- [INSTRUCTIONS FOR THE TASK] Only lines with the string "energy" should be returned from the data below.

[[ EXERCISE DATA, beginning ]]

Tl2Li4CTe (R-3m)
functional: LAK
density of states within about 0.2 eV of the Fermi energy: 0.259 states/eV per atom

Ag3Ni (I4/mmm)
functional: DFT-LDA
remark: doubtful
density of states within about 0.2 eV of the Fermi energy: 0.459 states/eV per atom

CuSi2 (I4/mcm)
functional: optB86b-vdW
density of states within about 0.2 eV of the Fermi energy: 0.409 states/eV per atom

Sc4GeAlC2 (P-6m2), -3% strain applied along the [0001] axis
functional: GGA-PBEsol
density of states within about 0.2 eV of the Fermi energy: 0.474 states/eV per atom

Sr2VSnS6 (P-3m1), at 3 GPa
functional: GGA-PBEsol
density of states within about 0.2 eV of the Fermi energy: 0.320 states/eV per atom
spin polarization around the Fermi energy: 90.83 %
largest local spin magnetic moment μ_spin: 1.038 μ_B

MoHfCN (P3m1), -3% equibiaxial strain in (0001), other strain components zero
functional: GGA-PBEsol
density of states within about 0.2 eV of the Fermi energy: 0.337 states/eV per atom
average Fermi velocity: 3.726 10⁵ m/s
strain energy: 49.19 meV/atom
avg. in-plane stress (+ = tension): -24.99 GPa

SnMnCu2 (Cmcm), (100) plane strained biaxially by -2.25%
functional: DFT-LDA
density of states within about 0.2 eV of the Fermi energy: 0.479 states/eV per atom
spin polarization around the Fermi energy: -28.15 %
largest local spin magnetic moment μ_spin: 3.786 μ_B
expt.: unstrained SnMnCu2 (Heusler, Fm-3m): ordered moment = 4.1 μB (for Mn)

GeSb2SeTe3 (R3m), (0001) plane strained biaxially by +1.6%
functional: GGA-PBE
remark: doubtful
density of states within about 0.2 eV of the Fermi energy: 0.304 states/eV per atom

[[ EXERCISE DATA, end ]]

- [FINISHED EXERCISE]
density of states within about 0.2 eV of the Fermi energy: 0.259 states/eV per atom
density of states within about 0.2 eV of the Fermi energy: 0.459 states/eV per atom
density of states within about 0.2 eV of the Fermi energy: 0.409 states/eV per atom
density of states within about 0.2 eV of the Fermi energy: 0.474 states/eV per atom
density of states within about 0.2 eV of the Fermi energy: 0.320 states/eV per atom
spin polarization around the Fermi energy: 90.83 %
density of states within about 0.2 eV of the Fermi energy: 0.337 states/eV per atom
strain energy: 49.19 meV/atom
density of states within about 0.2 eV of the Fermi energy: 0.479 states/eV per atom
spin polarization around the Fermi energy: -28.15 %
density of states within about 0.2 eV of the Fermi energy: 0.304 states/eV per atom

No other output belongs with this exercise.